→ **PROBLEM STATEMENT**
Pull out every line below that holds the word "zinc".

(Stored data)

DFT results

HgAs<sub>2</sub>O<sub>6</sub> [P-31m] by r2SCAN, averaged at 300 K → mean hole effective mass m<sub>h</sub>* 1.05 m₀
CdHgAsBr [Pmma] by r2SCAN+rVV10, averaged at 300 K → mean hole effective mass m<sub>h</sub>* 0.51 m₀
BiRhTe (bismuth rhodium telluride) [P2<sub>1</sub>3] by r2SCAN, averaged at 300 K → mean hole effective mass m<sub>h</sub>* 0.29 m₀
SnIn<sub>4</sub>TeI<sub>4</sub> [I4] by r2SCAN+rVV10, averaged at 300 K → mean hole effective mass m<sub>h</sub>* 0.30 m₀
trigonal antimony triiodide by r2SCAN+rVV10, averaged at 300 K → mean hole effective mass m<sub>h</sub>* 2.16 m₀
Ac<sub>2</sub>ZnO<sub>4</sub> (actinium zinc oxide) [Cmce] by r2SCAN, averaged at 300 K → mean hole effective mass m<sub>h</sub>* 0.72 m₀
mercurous tungstate [C2/c] by r2SCAN+rVV10, averaged at 300 K → mean hole effective mass m<sub>h</sub>* 1.56 m₀
In<sub>2</sub>Te<sub>2</sub>Se [Cc] by r2SCAN+rVV10, averaged at 300 K → mean hole effective mass m<sub>h</sub>* 0.68 m₀
InMgPS [Pmn2<sub>1</sub>] by a calculation of effective masses (r2SCAN on HSE06's structure, without spin-orbit coupling) → mean hole effective mass m<sub>h</sub>* 0.34 m₀, DOS effective mass of electrons m<sub>de</sub> 0.19 m₀, lightest principal electron mass 0.16 m₀, m*<sub>e</sub> along the heaviest axis 0.23 m₀, CB to CB+1 separation ΔE at the CBM k-point 0.63 eV, hole density-of-states effective mass 0.82 m₀
PbThV<sub>2</sub>O<sub>8</sub> (lead thorium vanadium oxide) [I-4m2] by r2SCAN, averaged at 300 K → mean hole effective mass m<sub>h</sub>* 1.30 m₀
InCrF4 [P4/mmm] by r2SCAN, averaged at 300 K → mean hole effective mass m<sub>h</sub>* 3.46 m₀
CsGeIBr<sub>2</sub> [P2<sub>1</sub>2<sub>1</sub>2<sub>1</sub>] by r2SCAN+rVV10, averaged at 300 K → mean hole effective mass m<sub>h</sub>* 1.91 m₀
MgGeO3 [C2/m] by r2SCAN, averaged at 300 K → mean hole effective mass m<sub>h</sub>* 3.95 m₀
LiBaP (lithium barium phosphide) [P2<sub>1</sub>3] by r2SCAN+rVV10, averaged at 300 K → mean hole effective mass m<sub>h</sub>* 1.23 m₀
indium telluride chloride [Pnnm] by r2SCAN+rVV10, averaged at 300 K → mean hole effective mass m<sub>h</sub>* 1.03 m₀
CsCrSnSe4 [Pm] by r2SCAN+rVV10, averaged at 300 K → mean hole effective mass m<sub>h</sub>* 1.04 m₀
sodium thioantimonite [P2<sub>1</sub>3] by r2SCAN, averaged at 300 K → mean hole effective mass m<sub>h</sub>* 6.45 m₀
indium monotelluride [C2/m] by r2SCAN+rVV10, averaged at 300 K → mean hole effective mass m<sub>h</sub>* 0.51 m₀ [experimental value: InTe (tetragonal, I4/mcm): hole mass = 0.26 m_e]
Ba<sub>3</sub>O<sub>4</sub> [I4/mmm] by r2SCAN, averaged at 300 K → mean hole effective mass m<sub>h</sub>* 1.06 m₀
RaPoO<sub>3</sub> [R3c] by r2SCAN, averaged at 300 K → mean hole effective mass m<sub>h</sub>* 0.60 m₀
suredaite (SnPbS<sub>3</sub>) by r2SCAN+rVV10, averaged at 300 K → mean hole effective mass m<sub>h</sub>* 0.69 m₀
SrMg<sub>2</sub>N<sub>2</sub> (strontium magnesium nitride) [P6<sub>3</sub>/mmc] by r2SCAN+rVV10, averaged at 300 K → mean hole effective mass m<sub>h</sub>* 0.82 m₀
lead sulfide [Immm] by r2SCAN, averaged at 300 K → mean hole effective mass m<sub>h</sub>* 0.41 m₀ [experimental value: PbS (Fm-3m): hole mass = 0.1 m_e]
ZnCd<sub>2</sub>Ge<sub>3</sub>O<sub>9</sub> [P-3] by r2SCAN, averaged at 300 K → mean hole effective mass m<sub>h</sub>* 4.99 m₀
CsMnCrBr<sub>6</sub> (cesium manganese chromium bromide) [R3] by r2SCAN+U+rVV10, averaged at 300 K → mean hole effective mass m<sub>h</sub>* 2.21 m₀
Ba2YNbO6 [Fm-3m] by r2SCAN, averaged at 300 K → mean hole effective mass m<sub>h</sub>* 2.19 m₀
YInSb2O8 [P-31m] by a calculation of effective masses (r2SCAN on HSE06's structure, without spin-orbit coupling) → mean hole effective mass m<sub>h</sub>* 8.56 m₀, DOS effective mass of electrons m<sub>de</sub> 0.39 m₀, lightest principal electron mass 0.40 m₀, m*<sub>e</sub> along the heaviest axis 0.42 m₀, CB to CB+1 separation ΔE at the CBM k-point 2.38 eV, hole density-of-states effective mass 10.51 m₀
BiCuS2 [R-3m] by a calculation of effective masses (r2SCAN on HSE06's structure, without spin-orbit coupling) → mean hole effective mass m<sub>h</sub>* 0.339 m₀, DOS effective mass of electrons m<sub>de</sub> 0.736 m₀, lightest principal electron mass 0.25 m₀, m*<sub>e</sub> along the heaviest axis 0.29 m₀, CB to CB+1 separation ΔE at the CBM k-point 2.74 eV, hole density-of-states effective mass 1.768 m₀
BaSn2O5 [Cmmm] by a calculation of effective masses (r2SCAN on HSE06's structure, without spin-orbit coupling) → mean hole effective mass m<sub>h</sub>* 4.04 m₀, DOS effective mass of electrons m<sub>de</sub> 0.22 m₀, lightest principal electron mass 0.20 m₀, m*<sub>e</sub> along the heaviest axis 0.25 m₀, CB to CB+1 separation ΔE at the CBM k-point 3.39 eV, hole density-of-states effective mass 7.53 m₀
CdI2-type MgI2 [P-3m1] by r2SCAN, averaged at 300 K → mean hole effective mass m<sub>h</sub>* 1.16 m₀
spinel zinc gallate by r2SCAN, averaged at 300 K → mean hole effective mass m<sub>h</sub>* 2.07 m₀
NaCu<sub>3</sub>O<sub>2</sub> (sodium copper oxide) [Ibam] by r2SCAN, averaged at 300 K → mean hole effective mass m<sub>h</sub>* 1.534 m₀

→ **RESPONSE AREA**
Ac<sub>2</sub>ZnO<sub>4</sub> (actinium zinc oxide) [Cmce] by r2SCAN, averaged at 300 K → mean hole effective mass m<sub>h</sub>* 0.72 m₀
spinel zinc gallate by r2SCAN, averaged at 300 K → mean hole effective mass m<sub>h</sub>* 2.07 m₀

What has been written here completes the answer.